Treat the line containing "Zr 3.226 5.624 24.885" as the first line of the answer and the last line of the data as its final line, reproducing every line between exactly.

BEGIN Information provided

Relaxed structures: P63/mmc ZrNi3(10-10) on P6/mmm LaCu2(10-11)

2 cells of ZrNi3(10-10) on 2 of LaCu2(10-11), with [0001] along [1-210]; the film is strained by +1.8% and +0.5% in the plane and −0.9% along its normal. The learned potential PET-MAD placed the film on the substrate, for up to three pairs of terminations. DFT then relaxed up to 6 Å on each side of the interface, with the rest of the substrate held and the rest of the film rigid, and the same atoms of each slab alone.

The interface (20 Cu, 10 La, 36 Ni and 12 Zr atoms), relaxed in r2SCAN+rVV10:
78
Lattice="4.2833 0 0 0 10.6897 0 0 0 38.4" pbc="T T F"
Cu 2.134 2.304 6.868
Cu 4.276 7.649 6.868
La 4.278 0.132 6.99
La 2.136 5.477 6.99
Cu 4.276 3.255 7.487
Cu 2.134 8.599 7.487
Cu 0.002 5.208 9.073
Cu 2.143 10.553 9.073
La 2.142 2.937 9.706
La 0 8.282 9.706
Cu 0.002 0.725 10.006
Cu 2.143 6.07 10.006
Cu 0 2.439 11.829
Cu 2.142 7.784 11.829
La 2.142 0.196 12.274
La 0 5.541 12.274
Cu 2.142 3.297 12.719
Cu 0 8.642 12.719
Cu 2.162 5.094 14.438
Cu 4.27 10.439 14.437
La 4.282 2.83 14.916
La 2.151 8.175 14.917
Cu 2.101 0.652 15.344
Cu 0.05 5.997 15.344
Cu 2.196 2.172 17.335
Cu 4.248 7.515 17.337
La 2.367 5.285 17.542
La 4.076 10.631 17.543
Cu 0.083 3.031 17.904
Cu 2.079 8.376 17.904
Ni 1.126 1.535 19.559
Ni 1.041 6.88 19.56
Ni 1.017 4.332 19.669
Ni 1.15 9.678 19.669
Ni 3.241 0.246 20.338
Ni 3.211 5.591 20.337
Zr 3.187 2.895 20.356
Zr 3.264 8.24 20.355
Zr 1.084 0.293 21.904
Zr 1.085 5.637 21.904
Ni 1.071 2.953 22.018
Ni 1.097 8.297 22.017
Ni 3.225 1.73 22.695
Ni 3.221 4.178 22.685
Ni 3.227 7.075 22.695
Ni 3.232 9.523 22.685
Ni 1.086 1.719 24.114
Ni 1.082 4.185 24.11
Ni 1.083 7.064 24.113
Ni 1.087 9.53 24.11
Ni 3.226 2.952 24.81
Ni 3.226 8.297 24.81
Zr 3.226 0.28 24.885
Zr 3.226 5.624 24.885
Zr 1.085 2.952 26.418
Zr 1.085 8.297 26.418
Ni 1.085 0.28 26.493
Ni 1.085 5.625 26.493
Ni 3.226 1.51 27.189
Ni 3.226 4.396 27.19
Ni 3.226 6.855 27.189
Ni 3.226 9.741 27.19
Ni 1.084 1.498 28.602
Ni 1.084 4.407 28.602
Ni 1.084 6.843 28.602
Ni 1.084 9.751 28.602
Ni 3.227 0.28 29.305
Ni 3.227 5.625 29.305
Zr 3.225 2.952 29.398
Zr 3.225 8.297 29.398
Zr 1.086 0.281 30.916
Zr 1.086 5.626 30.916
Ni 1.083 2.953 30.983
Ni 1.083 8.298 30.983
Ni 3.226 1.715 31.576
Ni 3.227 4.187 31.576
Ni 3.226 7.06 31.576
Ni 3.227 9.532 31.576

The strained slab of P63/mmc ZrNi3(10-10) alone (36 Ni and 12 Zr atoms), relaxed in r2SCAN+rVV10:
48
Lattice="4.2833 0 0 0 10.6897 0 0 0 25.6" pbc="T T F"
Ni 1.086 1.502 6.835
Ni 1.086 4.361 6.835
Ni 1.086 6.846 6.835
Ni 1.086 9.706 6.835
Ni 3.228 0.259 7.389
Ni 3.228 5.604 7.389
Zr 3.228 2.931 7.554
Zr 3.228 8.276 7.554
Zr 1.086 0.259 9.026
Zr 1.086 5.604 9.026
Ni 1.086 2.932 9.13
Ni 1.086 8.276 9.13
Ni 3.228 1.706 9.852
Ni 3.228 4.157 9.852
Ni 3.228 7.051 9.852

END Information provided

◆ **Output for this exercise**
Zr 3.226 5.624 24.885
Zr 1.085 2.952 26.418
Zr 1.085 8.297 26.418
Ni 1.085 0.28 26.493
Ni 1.085 5.625 26.493
Ni 3.226 1.51 27.189
Ni 3.226 4.396 27.19
Ni 3.226 6.855 27.189
Ni 3.226 9.741 27.19
Ni 1.084 1.498 28.602
Ni 1.084 4.407 28.602
Ni 1.084 6.843 28.602
Ni 1.084 9.751 28.602
Ni 3.227 0.28 29.305
Ni 3.227 5.625 29.305
Zr 3.225 2.952 29.398
Zr 3.225 8.297 29.398
Zr 1.086 0.281 30.916
Zr 1.086 5.626 30.916
Ni 1.083 2.953 30.983
Ni 1.083 8.298 30.983
Ni 3.226 1.715 31.576
Ni 3.227 4.187 31.576
Ni 3.226 7.06 31.576
Ni 3.227 9.532 31.576

The strained slab of P63/mmc ZrNi3(10-10) alone (36 Ni and 12 Zr atoms), relaxed in r2SCAN+rVV10:
48
Lattice="4.2833 0 0 0 10.6897 0 0 0 25.6" pbc="T T F"
Ni 1.086 1.502 6.835
Ni 1.086 4.361 6.835
Ni 1.086 6.846 6.835
Ni 1.086 9.706 6.835
Ni 3.228 0.259 7.389
Ni 3.228 5.604 7.389
Zr 3.228 2.931 7.554
Zr 3.228 8.276 7.554
Zr 1.086 0.259 9.026
Zr 1.086 5.604 9.026
Ni 1.086 2.932 9.13
Ni 1.086 8.276 9.13
Ni 3.228 1.706 9.852
Ni 3.228 4.157 9.852
Ni 3.228 7.051 9.852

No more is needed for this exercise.